### Your assignment
Report how many lines in the records below contain the word "directions". Nothing else belongs in the answer.

Dataset entries:
----
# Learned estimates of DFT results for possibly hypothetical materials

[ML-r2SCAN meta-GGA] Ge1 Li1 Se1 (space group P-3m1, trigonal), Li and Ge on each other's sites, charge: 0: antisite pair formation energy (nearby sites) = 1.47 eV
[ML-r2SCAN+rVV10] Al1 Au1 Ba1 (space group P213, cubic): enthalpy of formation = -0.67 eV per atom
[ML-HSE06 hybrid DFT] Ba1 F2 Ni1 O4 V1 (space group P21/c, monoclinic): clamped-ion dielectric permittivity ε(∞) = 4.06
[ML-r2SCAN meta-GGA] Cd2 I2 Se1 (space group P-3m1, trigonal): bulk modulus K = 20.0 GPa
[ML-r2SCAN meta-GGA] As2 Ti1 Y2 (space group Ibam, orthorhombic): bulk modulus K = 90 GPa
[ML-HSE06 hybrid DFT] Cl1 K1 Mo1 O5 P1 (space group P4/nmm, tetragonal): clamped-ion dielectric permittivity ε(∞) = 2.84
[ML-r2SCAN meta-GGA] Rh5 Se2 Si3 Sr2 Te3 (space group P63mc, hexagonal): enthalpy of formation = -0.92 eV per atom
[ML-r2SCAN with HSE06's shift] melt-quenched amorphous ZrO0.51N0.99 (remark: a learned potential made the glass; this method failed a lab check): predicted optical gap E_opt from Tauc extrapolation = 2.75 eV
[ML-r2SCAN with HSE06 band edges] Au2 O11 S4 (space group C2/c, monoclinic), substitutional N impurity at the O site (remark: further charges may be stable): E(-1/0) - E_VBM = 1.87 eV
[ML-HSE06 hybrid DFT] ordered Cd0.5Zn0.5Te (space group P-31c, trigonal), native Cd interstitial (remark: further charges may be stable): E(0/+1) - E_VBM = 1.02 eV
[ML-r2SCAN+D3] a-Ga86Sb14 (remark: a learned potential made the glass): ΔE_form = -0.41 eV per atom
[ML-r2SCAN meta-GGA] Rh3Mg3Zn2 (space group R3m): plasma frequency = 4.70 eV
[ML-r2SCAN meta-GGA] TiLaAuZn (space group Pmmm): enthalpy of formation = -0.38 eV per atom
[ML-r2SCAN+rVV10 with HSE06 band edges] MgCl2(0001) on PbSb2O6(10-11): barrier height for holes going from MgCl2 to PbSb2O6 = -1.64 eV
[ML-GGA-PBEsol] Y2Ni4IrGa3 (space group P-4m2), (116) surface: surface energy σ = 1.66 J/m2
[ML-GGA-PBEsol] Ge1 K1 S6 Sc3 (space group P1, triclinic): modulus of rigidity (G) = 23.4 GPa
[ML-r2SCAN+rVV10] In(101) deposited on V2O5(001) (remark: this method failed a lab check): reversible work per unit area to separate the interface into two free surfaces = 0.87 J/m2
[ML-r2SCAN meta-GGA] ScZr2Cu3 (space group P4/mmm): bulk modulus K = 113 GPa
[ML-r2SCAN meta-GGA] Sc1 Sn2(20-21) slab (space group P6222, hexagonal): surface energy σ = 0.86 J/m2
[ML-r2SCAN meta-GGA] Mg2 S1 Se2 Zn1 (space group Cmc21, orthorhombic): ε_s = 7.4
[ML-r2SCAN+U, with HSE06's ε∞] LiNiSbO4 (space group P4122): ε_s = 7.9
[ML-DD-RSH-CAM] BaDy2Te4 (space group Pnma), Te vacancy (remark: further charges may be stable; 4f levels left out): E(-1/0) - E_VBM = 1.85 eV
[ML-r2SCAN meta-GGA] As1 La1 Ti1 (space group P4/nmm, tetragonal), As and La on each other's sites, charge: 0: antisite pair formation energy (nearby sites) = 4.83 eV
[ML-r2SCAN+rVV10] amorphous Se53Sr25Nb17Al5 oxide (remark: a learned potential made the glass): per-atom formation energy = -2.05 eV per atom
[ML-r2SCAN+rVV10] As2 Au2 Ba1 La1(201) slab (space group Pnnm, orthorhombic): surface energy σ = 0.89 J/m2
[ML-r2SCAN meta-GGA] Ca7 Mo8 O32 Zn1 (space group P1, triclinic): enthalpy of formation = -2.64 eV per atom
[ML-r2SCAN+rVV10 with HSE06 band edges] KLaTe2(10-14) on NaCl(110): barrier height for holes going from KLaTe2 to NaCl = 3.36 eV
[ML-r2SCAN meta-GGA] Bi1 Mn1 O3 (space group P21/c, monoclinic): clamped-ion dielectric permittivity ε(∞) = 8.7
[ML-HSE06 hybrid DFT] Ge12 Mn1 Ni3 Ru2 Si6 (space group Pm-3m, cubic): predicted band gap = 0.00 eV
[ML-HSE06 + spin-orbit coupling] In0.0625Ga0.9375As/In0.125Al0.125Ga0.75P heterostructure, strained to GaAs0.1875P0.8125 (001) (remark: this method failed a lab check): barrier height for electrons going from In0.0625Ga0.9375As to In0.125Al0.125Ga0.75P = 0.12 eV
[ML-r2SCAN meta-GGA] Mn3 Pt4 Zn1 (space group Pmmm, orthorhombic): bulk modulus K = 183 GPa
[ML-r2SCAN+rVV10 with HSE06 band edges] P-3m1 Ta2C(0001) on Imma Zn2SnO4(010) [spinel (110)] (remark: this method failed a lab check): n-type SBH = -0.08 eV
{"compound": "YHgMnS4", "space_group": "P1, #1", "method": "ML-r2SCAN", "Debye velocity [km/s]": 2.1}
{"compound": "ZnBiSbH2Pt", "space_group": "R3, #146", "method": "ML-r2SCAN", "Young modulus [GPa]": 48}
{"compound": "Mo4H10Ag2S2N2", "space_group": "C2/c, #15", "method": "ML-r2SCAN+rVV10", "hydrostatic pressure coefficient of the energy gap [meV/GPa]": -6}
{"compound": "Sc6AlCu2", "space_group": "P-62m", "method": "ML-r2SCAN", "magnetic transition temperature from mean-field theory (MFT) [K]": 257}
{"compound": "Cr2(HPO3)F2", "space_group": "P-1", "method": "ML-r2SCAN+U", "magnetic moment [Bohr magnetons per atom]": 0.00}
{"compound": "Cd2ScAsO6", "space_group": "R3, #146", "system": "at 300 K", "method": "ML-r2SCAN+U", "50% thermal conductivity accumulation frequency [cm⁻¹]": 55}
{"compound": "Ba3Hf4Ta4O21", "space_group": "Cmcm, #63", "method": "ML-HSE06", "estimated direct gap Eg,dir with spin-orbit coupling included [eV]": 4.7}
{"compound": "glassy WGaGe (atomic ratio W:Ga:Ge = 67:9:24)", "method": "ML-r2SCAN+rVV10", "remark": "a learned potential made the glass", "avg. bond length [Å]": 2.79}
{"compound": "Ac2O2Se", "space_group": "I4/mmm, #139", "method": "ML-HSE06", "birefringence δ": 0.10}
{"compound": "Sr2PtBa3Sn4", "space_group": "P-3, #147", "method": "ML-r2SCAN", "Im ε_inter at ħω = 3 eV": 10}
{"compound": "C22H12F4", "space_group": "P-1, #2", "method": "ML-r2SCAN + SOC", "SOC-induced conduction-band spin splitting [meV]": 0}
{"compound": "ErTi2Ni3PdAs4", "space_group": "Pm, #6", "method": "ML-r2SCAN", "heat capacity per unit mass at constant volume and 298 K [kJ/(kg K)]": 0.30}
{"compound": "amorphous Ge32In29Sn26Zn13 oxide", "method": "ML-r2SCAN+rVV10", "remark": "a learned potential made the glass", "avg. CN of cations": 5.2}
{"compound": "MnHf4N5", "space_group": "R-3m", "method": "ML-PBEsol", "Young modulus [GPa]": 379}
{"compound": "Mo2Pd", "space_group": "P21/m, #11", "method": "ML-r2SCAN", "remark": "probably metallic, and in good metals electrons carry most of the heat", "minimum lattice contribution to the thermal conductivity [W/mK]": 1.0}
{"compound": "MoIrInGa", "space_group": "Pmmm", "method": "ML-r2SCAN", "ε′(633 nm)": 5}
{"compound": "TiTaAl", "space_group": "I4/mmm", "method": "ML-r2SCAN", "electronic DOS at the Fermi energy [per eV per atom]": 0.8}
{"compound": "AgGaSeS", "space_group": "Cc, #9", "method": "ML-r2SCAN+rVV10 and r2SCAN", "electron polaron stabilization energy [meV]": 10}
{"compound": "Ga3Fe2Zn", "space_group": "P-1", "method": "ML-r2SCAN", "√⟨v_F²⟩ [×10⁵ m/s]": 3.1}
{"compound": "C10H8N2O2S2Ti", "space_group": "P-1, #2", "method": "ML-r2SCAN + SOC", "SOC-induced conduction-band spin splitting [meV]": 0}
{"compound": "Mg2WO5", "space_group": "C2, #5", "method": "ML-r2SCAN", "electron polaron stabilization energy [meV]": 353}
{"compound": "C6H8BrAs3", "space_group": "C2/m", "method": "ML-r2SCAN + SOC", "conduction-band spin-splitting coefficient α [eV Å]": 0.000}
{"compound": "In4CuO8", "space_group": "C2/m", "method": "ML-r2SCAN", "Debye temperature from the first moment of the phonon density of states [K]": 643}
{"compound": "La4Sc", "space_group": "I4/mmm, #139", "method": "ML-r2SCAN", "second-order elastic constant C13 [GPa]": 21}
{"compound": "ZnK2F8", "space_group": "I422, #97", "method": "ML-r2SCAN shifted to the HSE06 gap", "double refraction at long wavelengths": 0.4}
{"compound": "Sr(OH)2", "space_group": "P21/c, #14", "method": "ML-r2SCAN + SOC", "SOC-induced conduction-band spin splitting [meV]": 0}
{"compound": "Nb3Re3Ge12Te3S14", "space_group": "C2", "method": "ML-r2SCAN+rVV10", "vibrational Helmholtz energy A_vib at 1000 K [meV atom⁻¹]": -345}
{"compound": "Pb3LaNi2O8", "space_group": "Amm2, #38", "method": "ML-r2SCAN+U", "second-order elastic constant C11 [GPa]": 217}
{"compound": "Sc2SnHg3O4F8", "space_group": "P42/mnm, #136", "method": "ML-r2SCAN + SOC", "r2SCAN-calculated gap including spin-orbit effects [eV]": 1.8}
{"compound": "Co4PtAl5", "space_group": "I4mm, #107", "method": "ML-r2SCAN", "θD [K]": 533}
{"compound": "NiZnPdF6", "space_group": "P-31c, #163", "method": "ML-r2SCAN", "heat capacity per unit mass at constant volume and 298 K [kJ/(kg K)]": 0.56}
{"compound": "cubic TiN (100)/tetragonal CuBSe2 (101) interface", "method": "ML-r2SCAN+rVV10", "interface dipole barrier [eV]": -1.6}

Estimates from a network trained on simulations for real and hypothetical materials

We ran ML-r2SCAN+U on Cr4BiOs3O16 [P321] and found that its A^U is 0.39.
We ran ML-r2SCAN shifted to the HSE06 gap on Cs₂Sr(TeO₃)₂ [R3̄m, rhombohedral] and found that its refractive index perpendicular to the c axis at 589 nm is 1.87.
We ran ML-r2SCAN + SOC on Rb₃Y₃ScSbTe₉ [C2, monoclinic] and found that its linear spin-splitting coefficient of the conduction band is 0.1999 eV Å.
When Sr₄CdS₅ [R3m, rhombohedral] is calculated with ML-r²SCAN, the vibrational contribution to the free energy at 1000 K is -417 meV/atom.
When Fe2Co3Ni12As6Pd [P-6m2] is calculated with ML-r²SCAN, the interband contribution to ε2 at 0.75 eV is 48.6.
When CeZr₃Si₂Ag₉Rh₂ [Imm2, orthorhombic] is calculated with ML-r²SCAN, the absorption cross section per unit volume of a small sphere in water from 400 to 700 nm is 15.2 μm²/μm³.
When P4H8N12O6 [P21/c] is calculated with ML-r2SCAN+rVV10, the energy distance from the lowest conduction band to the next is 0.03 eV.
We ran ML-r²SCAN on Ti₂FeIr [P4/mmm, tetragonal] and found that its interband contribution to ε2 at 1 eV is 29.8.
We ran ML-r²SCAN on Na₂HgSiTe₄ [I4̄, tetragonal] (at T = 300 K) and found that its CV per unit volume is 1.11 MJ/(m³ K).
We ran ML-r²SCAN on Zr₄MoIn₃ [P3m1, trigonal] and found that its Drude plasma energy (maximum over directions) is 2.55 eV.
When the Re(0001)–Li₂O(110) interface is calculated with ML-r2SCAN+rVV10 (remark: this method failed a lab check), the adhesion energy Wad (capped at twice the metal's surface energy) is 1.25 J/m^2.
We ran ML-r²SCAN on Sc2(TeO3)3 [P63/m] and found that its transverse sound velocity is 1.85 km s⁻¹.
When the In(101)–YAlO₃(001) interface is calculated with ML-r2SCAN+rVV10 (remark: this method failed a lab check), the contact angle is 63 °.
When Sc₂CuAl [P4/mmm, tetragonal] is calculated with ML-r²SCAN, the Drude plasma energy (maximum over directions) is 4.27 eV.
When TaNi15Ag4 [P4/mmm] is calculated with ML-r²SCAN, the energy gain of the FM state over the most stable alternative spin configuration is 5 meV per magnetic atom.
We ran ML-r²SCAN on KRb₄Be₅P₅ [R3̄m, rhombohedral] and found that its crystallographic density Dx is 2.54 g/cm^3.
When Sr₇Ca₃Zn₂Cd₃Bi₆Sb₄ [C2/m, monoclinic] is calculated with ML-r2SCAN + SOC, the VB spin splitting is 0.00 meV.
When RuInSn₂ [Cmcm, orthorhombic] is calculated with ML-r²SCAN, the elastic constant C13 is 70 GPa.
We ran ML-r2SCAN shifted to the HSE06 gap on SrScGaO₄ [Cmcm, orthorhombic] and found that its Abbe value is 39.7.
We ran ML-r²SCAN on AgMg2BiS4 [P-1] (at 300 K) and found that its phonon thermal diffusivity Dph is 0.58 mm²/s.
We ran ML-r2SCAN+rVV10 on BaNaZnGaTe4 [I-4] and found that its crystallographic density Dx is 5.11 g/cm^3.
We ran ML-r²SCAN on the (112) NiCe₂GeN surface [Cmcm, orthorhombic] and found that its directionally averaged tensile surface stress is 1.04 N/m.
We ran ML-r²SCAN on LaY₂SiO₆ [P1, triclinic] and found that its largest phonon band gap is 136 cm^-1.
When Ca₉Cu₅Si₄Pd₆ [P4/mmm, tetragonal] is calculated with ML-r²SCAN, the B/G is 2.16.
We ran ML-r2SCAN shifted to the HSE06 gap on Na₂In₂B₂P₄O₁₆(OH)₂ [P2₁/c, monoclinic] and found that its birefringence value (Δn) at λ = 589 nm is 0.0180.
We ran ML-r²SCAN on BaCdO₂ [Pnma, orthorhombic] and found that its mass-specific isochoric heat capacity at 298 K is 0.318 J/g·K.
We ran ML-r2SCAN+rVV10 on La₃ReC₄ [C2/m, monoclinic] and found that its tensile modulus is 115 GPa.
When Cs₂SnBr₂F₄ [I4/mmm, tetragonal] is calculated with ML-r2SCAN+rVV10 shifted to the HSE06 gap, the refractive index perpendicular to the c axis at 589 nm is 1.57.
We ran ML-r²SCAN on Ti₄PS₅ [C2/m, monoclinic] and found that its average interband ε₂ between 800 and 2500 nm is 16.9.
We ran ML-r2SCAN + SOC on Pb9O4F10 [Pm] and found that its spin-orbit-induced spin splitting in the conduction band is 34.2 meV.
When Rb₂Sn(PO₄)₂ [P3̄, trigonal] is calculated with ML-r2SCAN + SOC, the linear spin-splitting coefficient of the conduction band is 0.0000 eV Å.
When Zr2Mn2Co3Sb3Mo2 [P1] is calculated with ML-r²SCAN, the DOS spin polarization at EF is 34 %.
----
### Task output
2